Instructions for the task: Within the records below, find each line that holds the string "same", then copy it.

Data records:
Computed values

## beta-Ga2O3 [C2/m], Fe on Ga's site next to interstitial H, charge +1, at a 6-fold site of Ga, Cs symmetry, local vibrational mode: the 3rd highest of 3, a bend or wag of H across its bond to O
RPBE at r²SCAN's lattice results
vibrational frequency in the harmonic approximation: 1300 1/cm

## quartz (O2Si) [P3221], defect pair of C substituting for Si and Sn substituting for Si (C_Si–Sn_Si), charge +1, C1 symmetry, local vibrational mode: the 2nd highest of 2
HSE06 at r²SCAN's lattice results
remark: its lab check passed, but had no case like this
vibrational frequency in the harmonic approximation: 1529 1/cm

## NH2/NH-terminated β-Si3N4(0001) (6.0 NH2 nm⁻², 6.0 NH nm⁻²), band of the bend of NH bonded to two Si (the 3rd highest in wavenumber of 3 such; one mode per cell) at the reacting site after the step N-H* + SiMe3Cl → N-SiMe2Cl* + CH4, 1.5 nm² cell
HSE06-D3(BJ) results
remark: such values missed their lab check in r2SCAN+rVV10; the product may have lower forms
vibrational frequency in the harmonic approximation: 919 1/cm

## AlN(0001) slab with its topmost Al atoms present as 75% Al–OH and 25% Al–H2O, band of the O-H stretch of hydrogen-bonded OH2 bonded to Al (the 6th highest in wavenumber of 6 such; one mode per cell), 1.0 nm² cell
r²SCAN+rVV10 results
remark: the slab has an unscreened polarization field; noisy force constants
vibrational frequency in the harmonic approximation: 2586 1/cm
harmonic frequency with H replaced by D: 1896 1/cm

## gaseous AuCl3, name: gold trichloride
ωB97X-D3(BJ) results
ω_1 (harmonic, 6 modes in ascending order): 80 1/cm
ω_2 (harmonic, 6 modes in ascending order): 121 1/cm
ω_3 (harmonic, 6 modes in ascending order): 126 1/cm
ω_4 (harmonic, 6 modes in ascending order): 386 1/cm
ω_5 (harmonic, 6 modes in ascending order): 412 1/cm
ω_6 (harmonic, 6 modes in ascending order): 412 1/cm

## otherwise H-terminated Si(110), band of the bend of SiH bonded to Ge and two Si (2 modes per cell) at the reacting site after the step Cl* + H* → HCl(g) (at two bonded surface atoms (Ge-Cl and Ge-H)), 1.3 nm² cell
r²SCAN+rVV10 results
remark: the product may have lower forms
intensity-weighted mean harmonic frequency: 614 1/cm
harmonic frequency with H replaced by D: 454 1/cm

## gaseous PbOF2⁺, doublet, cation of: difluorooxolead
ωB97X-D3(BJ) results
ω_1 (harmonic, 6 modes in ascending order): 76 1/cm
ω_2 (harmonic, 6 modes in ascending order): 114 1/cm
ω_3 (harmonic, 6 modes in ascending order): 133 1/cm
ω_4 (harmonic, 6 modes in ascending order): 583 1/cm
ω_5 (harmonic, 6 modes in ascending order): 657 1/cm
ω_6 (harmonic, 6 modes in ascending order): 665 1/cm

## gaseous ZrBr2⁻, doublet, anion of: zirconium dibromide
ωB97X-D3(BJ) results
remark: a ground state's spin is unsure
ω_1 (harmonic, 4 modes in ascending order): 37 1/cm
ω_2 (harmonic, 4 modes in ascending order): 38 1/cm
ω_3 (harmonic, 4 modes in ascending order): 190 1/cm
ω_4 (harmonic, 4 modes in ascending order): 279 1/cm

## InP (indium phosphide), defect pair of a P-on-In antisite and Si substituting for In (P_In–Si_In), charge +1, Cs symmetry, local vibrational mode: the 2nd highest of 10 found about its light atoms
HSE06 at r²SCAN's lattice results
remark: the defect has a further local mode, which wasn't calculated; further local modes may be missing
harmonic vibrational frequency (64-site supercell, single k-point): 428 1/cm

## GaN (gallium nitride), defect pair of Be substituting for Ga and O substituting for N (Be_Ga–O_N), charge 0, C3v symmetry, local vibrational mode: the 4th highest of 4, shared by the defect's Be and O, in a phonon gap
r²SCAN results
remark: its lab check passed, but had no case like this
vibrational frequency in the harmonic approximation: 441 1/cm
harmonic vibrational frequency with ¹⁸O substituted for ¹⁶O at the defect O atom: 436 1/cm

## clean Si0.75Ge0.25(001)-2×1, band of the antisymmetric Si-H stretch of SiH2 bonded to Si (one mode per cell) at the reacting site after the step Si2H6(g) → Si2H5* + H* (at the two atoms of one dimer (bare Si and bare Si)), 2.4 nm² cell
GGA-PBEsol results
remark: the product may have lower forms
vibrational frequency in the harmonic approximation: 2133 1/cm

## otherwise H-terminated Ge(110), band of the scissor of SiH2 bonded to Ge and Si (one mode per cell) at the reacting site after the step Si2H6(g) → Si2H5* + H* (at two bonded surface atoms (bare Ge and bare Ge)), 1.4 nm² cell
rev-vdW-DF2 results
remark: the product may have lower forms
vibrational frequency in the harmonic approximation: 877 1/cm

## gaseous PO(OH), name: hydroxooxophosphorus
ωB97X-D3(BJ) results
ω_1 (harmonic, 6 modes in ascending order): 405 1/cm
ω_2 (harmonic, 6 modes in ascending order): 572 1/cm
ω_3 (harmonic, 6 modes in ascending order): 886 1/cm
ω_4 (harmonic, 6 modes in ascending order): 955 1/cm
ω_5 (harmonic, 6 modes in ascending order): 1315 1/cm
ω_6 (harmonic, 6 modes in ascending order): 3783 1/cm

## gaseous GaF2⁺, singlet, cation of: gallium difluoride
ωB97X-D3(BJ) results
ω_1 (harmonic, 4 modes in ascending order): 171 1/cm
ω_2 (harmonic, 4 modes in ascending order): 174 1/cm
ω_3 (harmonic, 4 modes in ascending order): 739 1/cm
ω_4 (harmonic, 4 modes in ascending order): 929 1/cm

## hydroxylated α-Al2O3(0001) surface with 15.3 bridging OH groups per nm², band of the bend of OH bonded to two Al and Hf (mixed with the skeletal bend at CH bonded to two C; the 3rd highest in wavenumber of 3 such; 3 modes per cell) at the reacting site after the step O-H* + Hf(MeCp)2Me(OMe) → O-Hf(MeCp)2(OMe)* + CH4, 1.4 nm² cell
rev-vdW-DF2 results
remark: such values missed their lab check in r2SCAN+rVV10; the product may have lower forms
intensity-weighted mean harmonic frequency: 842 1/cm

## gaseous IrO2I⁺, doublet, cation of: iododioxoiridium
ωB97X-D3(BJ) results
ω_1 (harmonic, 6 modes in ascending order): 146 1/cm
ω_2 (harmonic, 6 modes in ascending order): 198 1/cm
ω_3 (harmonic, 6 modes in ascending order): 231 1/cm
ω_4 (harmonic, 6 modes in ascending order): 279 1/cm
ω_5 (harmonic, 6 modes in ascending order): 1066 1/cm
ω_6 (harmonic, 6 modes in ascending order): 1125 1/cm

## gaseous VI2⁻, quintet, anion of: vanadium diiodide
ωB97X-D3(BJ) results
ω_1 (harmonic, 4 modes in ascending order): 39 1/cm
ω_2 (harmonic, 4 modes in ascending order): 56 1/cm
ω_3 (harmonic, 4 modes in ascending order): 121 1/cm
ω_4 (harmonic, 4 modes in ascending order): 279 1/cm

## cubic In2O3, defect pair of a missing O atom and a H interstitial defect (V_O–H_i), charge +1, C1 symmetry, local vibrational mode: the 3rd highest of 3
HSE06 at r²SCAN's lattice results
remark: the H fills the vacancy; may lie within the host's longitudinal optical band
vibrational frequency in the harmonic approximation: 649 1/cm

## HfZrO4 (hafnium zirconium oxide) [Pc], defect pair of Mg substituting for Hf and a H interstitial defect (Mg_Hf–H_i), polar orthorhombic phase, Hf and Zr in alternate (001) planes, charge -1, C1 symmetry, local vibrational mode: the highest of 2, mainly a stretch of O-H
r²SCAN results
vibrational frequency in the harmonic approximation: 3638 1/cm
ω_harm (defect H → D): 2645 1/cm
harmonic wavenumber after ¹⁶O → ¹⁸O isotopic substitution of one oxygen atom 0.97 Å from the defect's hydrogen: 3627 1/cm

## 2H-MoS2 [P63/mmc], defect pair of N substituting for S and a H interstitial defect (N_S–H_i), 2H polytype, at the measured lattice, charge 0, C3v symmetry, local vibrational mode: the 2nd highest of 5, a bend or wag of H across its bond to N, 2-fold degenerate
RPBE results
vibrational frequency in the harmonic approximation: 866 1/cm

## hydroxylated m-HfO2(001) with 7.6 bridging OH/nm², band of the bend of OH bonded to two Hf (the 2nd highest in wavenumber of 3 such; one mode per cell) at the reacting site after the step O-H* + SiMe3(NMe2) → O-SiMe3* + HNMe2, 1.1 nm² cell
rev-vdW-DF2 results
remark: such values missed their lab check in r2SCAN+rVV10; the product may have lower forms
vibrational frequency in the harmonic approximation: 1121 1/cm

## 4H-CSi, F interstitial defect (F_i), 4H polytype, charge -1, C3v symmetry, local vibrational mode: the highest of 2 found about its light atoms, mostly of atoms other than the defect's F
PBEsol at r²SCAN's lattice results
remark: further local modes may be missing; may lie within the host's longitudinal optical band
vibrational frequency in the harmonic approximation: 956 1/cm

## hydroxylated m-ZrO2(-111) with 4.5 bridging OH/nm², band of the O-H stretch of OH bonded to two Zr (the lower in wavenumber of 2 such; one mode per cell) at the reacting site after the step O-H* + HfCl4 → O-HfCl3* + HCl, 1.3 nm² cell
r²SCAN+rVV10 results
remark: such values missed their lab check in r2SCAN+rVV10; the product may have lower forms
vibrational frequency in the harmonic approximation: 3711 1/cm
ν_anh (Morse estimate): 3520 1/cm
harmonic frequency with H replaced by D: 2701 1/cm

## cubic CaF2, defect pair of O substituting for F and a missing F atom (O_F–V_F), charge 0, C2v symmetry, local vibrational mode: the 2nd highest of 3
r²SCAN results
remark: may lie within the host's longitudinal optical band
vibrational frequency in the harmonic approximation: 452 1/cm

--

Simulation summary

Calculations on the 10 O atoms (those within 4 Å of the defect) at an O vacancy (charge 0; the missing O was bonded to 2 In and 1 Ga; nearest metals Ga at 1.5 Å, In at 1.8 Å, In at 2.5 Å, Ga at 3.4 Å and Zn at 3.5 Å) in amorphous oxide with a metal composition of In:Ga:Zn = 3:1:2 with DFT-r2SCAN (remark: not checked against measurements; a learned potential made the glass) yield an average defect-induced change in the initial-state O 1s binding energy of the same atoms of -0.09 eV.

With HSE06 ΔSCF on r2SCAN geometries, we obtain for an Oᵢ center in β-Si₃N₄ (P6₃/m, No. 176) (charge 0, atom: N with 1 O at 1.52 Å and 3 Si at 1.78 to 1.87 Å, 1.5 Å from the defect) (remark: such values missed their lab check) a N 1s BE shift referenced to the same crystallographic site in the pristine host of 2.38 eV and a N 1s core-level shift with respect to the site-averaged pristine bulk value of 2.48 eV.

==

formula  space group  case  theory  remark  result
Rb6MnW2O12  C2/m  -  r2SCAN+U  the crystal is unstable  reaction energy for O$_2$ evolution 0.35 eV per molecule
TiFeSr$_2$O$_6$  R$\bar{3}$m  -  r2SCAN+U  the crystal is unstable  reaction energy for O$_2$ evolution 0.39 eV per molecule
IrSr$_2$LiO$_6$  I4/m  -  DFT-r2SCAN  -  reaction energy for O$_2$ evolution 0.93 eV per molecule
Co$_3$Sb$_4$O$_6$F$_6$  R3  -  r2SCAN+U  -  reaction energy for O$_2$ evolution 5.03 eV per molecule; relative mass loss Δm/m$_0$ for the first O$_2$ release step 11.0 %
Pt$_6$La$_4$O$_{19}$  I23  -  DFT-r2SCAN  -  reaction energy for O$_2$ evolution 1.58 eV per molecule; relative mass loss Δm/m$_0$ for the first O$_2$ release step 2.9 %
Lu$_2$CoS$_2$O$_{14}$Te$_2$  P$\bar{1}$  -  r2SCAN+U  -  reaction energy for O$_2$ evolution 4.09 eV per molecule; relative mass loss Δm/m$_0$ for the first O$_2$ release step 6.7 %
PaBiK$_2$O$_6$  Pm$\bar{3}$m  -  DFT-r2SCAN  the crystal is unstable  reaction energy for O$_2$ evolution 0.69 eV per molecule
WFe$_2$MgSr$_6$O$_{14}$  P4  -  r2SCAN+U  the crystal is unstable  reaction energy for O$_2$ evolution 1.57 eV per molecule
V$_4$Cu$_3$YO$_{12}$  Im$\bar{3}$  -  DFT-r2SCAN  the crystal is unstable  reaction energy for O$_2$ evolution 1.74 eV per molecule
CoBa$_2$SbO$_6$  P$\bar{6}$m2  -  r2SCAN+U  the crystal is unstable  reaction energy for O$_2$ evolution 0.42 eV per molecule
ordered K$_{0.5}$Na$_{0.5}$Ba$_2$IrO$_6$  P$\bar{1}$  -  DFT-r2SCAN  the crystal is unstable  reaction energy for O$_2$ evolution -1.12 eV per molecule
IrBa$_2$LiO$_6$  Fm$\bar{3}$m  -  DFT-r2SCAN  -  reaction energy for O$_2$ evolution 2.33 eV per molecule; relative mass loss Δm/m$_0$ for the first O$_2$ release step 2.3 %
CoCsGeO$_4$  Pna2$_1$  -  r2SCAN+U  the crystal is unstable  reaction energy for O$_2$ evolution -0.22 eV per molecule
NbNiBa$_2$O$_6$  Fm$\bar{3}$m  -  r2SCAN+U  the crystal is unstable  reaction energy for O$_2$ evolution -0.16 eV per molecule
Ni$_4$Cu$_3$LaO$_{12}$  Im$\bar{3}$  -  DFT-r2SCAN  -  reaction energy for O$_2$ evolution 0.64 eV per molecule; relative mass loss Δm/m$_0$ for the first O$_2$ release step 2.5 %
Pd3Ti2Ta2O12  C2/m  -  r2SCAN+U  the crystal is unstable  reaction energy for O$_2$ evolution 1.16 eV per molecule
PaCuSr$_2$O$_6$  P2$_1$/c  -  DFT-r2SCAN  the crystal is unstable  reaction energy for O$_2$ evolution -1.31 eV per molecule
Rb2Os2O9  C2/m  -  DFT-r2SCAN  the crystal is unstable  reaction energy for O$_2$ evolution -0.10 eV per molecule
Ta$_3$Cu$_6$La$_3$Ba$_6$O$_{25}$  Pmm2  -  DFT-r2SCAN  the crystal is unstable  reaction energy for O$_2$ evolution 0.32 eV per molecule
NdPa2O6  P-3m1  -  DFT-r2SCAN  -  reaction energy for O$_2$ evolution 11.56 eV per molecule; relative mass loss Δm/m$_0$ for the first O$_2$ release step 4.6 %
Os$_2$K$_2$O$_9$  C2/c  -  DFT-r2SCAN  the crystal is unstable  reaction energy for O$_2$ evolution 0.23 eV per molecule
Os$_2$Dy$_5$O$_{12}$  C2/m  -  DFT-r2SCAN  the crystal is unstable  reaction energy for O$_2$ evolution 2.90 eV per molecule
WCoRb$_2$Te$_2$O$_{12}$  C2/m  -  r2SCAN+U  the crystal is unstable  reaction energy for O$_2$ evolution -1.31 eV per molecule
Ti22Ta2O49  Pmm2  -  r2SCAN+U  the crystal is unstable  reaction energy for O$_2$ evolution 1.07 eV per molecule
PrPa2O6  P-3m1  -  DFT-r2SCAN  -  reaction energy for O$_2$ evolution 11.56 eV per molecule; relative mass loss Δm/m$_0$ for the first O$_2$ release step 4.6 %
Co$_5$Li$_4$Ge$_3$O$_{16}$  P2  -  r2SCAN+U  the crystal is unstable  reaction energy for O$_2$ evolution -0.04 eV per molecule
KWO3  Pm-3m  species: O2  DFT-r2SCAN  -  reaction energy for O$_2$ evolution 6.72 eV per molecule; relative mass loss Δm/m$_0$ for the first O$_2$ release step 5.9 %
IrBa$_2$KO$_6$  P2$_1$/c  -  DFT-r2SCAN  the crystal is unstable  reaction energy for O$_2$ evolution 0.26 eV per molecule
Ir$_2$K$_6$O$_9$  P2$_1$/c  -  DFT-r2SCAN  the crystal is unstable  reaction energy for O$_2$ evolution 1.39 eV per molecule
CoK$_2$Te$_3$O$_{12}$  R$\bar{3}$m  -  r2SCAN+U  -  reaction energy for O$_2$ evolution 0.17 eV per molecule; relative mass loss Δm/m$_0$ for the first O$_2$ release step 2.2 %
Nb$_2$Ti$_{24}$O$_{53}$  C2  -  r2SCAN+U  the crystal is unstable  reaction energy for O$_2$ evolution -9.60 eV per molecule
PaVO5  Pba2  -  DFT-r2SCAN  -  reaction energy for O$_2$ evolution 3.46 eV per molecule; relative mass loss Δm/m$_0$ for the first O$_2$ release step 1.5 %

Task solution:
Calculations on the 10 O atoms (those within 4 Å of the defect) at an O vacancy (charge 0; the missing O was bonded to 2 In and 1 Ga; nearest metals Ga at 1.5 Å, In at 1.8 Å, In at 2.5 Å, Ga at 3.4 Å and Zn at 3.5 Å) in amorphous oxide with a metal composition of In:Ga:Zn = 3:1:2 with DFT-r2SCAN (remark: not checked against measurements; a learned potential made the glass) yield an average defect-induced change in the initial-state O 1s binding energy of the same atoms of -0.09 eV.
With HSE06 ΔSCF on r2SCAN geometries, we obtain for an Oᵢ center in β-Si₃N₄ (P6₃/m, No. 176) (charge 0, atom: N with 1 O at 1.52 Å and 3 Si at 1.78 to 1.87 Å, 1.5 Å from the defect) (remark: such values missed their lab check) a N 1s BE shift referenced to the same crystallographic site in the pristine host of 2.38 eV and a N 1s core-level shift with respect to the site-averaged pristine bulk value of 2.48 eV.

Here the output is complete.